_WORK ORDER_:
In the entries below, find the string "diboride" and return each line holding it.

= = =

# Machine-learning estimates for real and hypothetical materials

As2S3 (arsenic trisulfide) in C2/m, (0 0 1) face, from the bulk band edges by ML-HSE -> ionization potential (IP) 5.62 eV
Cs3In2Cl9 in P63/mmc, (10-13) surface, from the bulk band edges by ML-r2SCAN+rVV10 -> ionization potential (IP) 7.26 eV
(0 0 1) Ag2HgS2Se2Sn surface in C2, from the bulk band edges by ML-HSE -> ionization potential (IP) 5.77 eV
(1 0 0) AsIrTe surface in P2_1/c, from the bulk band edges by ML-r²SCAN -> ionization potential (IP) 5.22 eV
(10-10) Al2HLiO4 surface in P-3m1, from the bulk band edges by ML-r2SCAN+U -> ionization potential (IP) 6.69 eV
NaSnCl3 in Pmma, (110) surface, from the bulk band edges by ML-HSE -> ionization potential (IP) 6.55 eV
(2 0 1) CaCuHfO6Tl surface in C2, from the bulk band edges by ML-HSE -> ionization potential (IP) 7.04 eV
(0 0 1) Ba3Br2O5Sc2 surface in I4/mmm, from the bulk band edges by ML-HSE -> ionization potential (IP) 6.84 eV
HfSiO4 (hafnium silicate) in I4_1/a, (0 0 1) face, from the bulk band edges by ML-HSE -> ionization potential (IP) 8.86 eV
Cu2ZnGeS4 in I-42m, (110) surface, from the bulk band edges by ML-HSE -> ionization potential (IP) 6.17 eV
calcium zinc arsenide (CaZn2As2) in P-3m1, (10-12) face, from the bulk band edges by ML-HSE -> ionization potential (IP) 4.17 eV
K2CdSnAsP4 in Pmmm, (110) surface, from the bulk band edges by ML-HSE -> ionization potential (IP) 3.84 eV
strontium calcium sulfide (Sr3CaS4) in P4/mmm, (1 1 1) face, from the bulk band edges by ML-r2SCAN+rVV10 -> ionization potential (IP) 4.87 eV
SrZnO2 (strontium zinc oxide) in R-3m, (10-14) face, from the bulk band edges by ML-r²SCAN -> ionization potential (IP) 4.69 eV
(1 0 -1) Al2Ca2O13Si3TlV surface in P2_1/m, from the bulk band edges by ML-r2SCAN+U -> ionization potential (IP) 4.91 eV
gadolinium vanadium gallium oxide (Gd2VGaO7) in P6_3/mmc, (10-10) face, from the bulk band edges by ML-r²SCAN -> ionization potential (IP) 6.34 eV
Ca2B2O5 in P21/c, (001) surface, from the bulk band edges by ML-HSE -> ionization potential (IP) 7.18 eV
(21-31) B2GeO6V surface in R-3, from the bulk band edges by ML-r2SCAN+U -> ionization potential (IP) 5.19 eV
(3 0 -1) As2In3P surface in C2, from the bulk band edges by ML-HSE -> ionization potential (IP) 5.32 eV
(01-11) Be10O24P6S surface in P-3, from the bulk band edges by ML-r²SCAN -> ionization potential (IP) 7.50 eV
barium tantalum oxide (Ba5Ta2O10) in Cmc2_1, (1 1 0) face, from the bulk band edges by ML-HSE -> ionization potential (IP) 4.59 eV
TlAsF6 in R-3, (0001) surface, from the bulk band edges by ML-HSE -> ionization potential (IP) 8.75 eV
CaSiN2 (calcium silicon nitride) in Pna2_1, (1 1 0) face, from the bulk band edges by ML-r2SCAN+rVV10 -> ionization potential (IP) 3.77 eV
barium strontium iodide (BaSr2I6) in C2/m, (1 0 -1) face, from the bulk band edges by ML-HSE -> ionization potential (IP) 6.88 eV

Surrogate-model predictions for known or invented materials (not first-principles results):

[ML-r2SCAN and r2SCAN+rVV10] KRbBa2Sb2 (space group P63/mmc): electronic contribution to the dielectric constant = 7.1
[ML-r2SCAN] trigonal Zr3Zn2Ga (space group P3m1): K_0 = 108 GPa
[ML-r2SCAN] (01-11) trigonal Ti4Cu7Ge surface (space group P-3m1): work function φ = 4.0 eV
[ML-r2SCAN] V5Cr4Zn (space group P4/mmm), (102) surface: H adsorption energy (r2SCAN) = -1.1 eV
[ML-r2SCAN+U] monoclinic Na2ZnNiH6 (space group P21/c): hole mass = 0.7 m₀
[ML-r2SCAN] monoclinic RhAuIn2 (space group P21): unscreened plasma frequency = 3.5 eV
[ML-r2SCAN+rVV10] amorphous Ta0.29Se0.71 (remark: a learned potential made the glass): formation energy per atom (E_form) = -0.8 eV atom⁻¹
[ML-r2SCAN with HSE06 band edges] VCo2Ga/c-BN(001) metal-semiconductor junction (remark: this method failed a lab check): n-type SBH = 3.1 eV
[ML-r2SCAN+rVV10] amorphous Al0.52Zr0.41La0.07O1.705 (remark: a learned potential made the glass): modulus of elasticity in tension = 136 GPa
[ML-r2SCAN with HSE06 band edges] tetragonal PdS (space group P42/m), N_{S} defect (remark: further charges may be stable): trap level E_t − E_v (0/1−) = 0.7 eV
[ML-r2SCAN] monoclinic Ba2Sc2Se5 (space group C2/c) (remark: without LO-TO splitting): top zone-centre optical mode = 297 cm-1
[ML-r2SCAN+rVV10] Pt(111) on a Mg-terminated aluminium diboride-type MgB2(0001) substrate (remark: this method failed a lab check): ideal work of separation = 4.5 J/m2
[ML-r2SCAN+U] monoclinic Ni(ClO3)2 (space group P21): CBM effective mass = 16 m₀
[ML-HSE06] InSc7N8 (space group Cm), N on Sc's site (remark: further charges may be stable): trap level E_t − E_v (0/1−) = 1.3 eV
[ML-r2SCAN] LaScC2 (space group P21/c) (remark: without LO-TO splitting): top zone-centre optical mode = 1232 cm-1
[ML-r2SCAN+rVV10] (0001) rhombohedral Zr9V3Zn8S16 surface (space group R-3m): work function φ = 4.7 eV
[ML-r2SCAN+rVV10] Fm-3m BaF2(110) on Ia-3 Y2O3(110), fit 2 (remark: this method failed a lab check): ideal work of separation = 1.2 J/m2
[ML-r2SCAN] cubic SrY2Sc3Si4Ge2 (space group Fm-3m), neutral v_{Sr} defect, strontium-rich environment: defect formation energy = 1.8 eV
[ML-r2SCAN with HSE06 band edges] Nb3Ge/Ge(111) metal-semiconductor junction (remark: this method failed a lab check): n-type SBH = 0.5 eV
[ML-r2SCAN+rVV10] Sn(100) on Ta-ended TaB2(0001) (aluminium diboride structure) (remark: this method failed a lab check): ideal work of separation = 3.4 J/m2
[ML-r2SCAN] fcc Ni, dilute Rh solute: enthalpy of solution from the pure element = 0.2 eV
[ML-r2SCAN] ZrW2/GaAs(100) metal-semiconductor junction: interface energy = 0.2 J/m2
[ML-r2SCAN+rVV10] rhombohedral Li4Y3SbSe8 (space group R-3m): E_f = -1.6 eV atom⁻¹
[ML-HSEsol] MgAl4SiAs6 (space group I-42d): E_f = -0.5 eV atom⁻¹
[ML-r2SCAN+rVV10] Ru(0001) on a WSi-terminated W5Si3-type W5Si3(110) substrate (remark: this method failed a lab check): ideal work of separation = 5.3 J/m2
[ML-LDA] Ba2Y2Sc2SiRu2N2O8 (space group I4/mmm): K_0 = 171 GPa
[ML-r2SCAN with HSE06's shift] amorphous Hf0.49Lu0.31Nb0.2O1.945 (remark: a learned potential made the glass; this method failed a lab check): predicted Tauc optical gap = 4.5 eV
[ML-r2SCAN] (11-22) hexagonal HfTiAsP surface (space group P-6m2): surface energy = 1.6 J/m2
[ML-r2SCAN] (0001) rhombohedral Sr4Ca2Sm3Ta3O18 surface (space group R3m), from the bulk band edges (remark: 4f levels left out): ionization energy = 4.2 eV
[ML-r2SCAN and r2SCAN+rVV10] monoclinic BaZn2CdS4 (space group P21): electronic contribution to the dielectric constant = 5.3
[ML-r2SCANh] hexagonal SrY2O4 (space group P63) (remark: without LO-TO splitting): top zone-centre optical mode = 628 cm-1
[ML-r2SCAN] (10-11) hexagonal V2MoC3 surface (space group P63/mmc): surface energy = 2.9 J/m2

= = =

_SOLVED PROBLEM_:
[ML-r2SCAN+rVV10] Pt(111) on a Mg-terminated aluminium diboride-type MgB2(0001) substrate (remark: this method failed a lab check): ideal work of separation = 4.5 J/m2
[ML-r2SCAN+rVV10] Sn(100) on Ta-ended TaB2(0001) (aluminium diboride structure) (remark: this method failed a lab check): ideal work of separation = 3.4 J/m2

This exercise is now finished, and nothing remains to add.